* **DESCRIPTION OF THE TASK**:
Look through the lines below and extract any with the word "slab".

* **SUPPLIED RECORDS**:
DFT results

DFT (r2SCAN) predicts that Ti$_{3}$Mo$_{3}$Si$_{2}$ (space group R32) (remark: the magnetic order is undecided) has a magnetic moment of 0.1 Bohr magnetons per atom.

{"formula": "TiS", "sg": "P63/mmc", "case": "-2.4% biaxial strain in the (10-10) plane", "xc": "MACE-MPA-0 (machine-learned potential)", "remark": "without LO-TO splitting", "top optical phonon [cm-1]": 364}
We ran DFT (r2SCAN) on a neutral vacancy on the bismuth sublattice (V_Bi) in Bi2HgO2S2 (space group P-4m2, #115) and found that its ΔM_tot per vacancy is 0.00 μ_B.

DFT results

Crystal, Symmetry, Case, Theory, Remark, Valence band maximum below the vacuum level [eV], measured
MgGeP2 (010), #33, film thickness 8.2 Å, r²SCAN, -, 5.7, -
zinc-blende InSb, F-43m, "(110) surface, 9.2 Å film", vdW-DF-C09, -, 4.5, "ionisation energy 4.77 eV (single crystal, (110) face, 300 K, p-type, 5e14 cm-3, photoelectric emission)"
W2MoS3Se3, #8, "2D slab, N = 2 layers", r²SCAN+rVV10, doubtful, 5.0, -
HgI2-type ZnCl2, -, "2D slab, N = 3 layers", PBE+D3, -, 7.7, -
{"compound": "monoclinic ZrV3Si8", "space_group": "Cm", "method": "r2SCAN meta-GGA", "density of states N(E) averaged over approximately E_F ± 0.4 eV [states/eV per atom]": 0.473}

* **YOUR SOLUTION**:
W2MoS3Se3, #8, "2D slab, N = 2 layers", r²SCAN+rVV10, doubtful, 5.0, -
HgI2-type ZnCl2, -, "2D slab, N = 3 layers", PBE+D3, -, 7.7, -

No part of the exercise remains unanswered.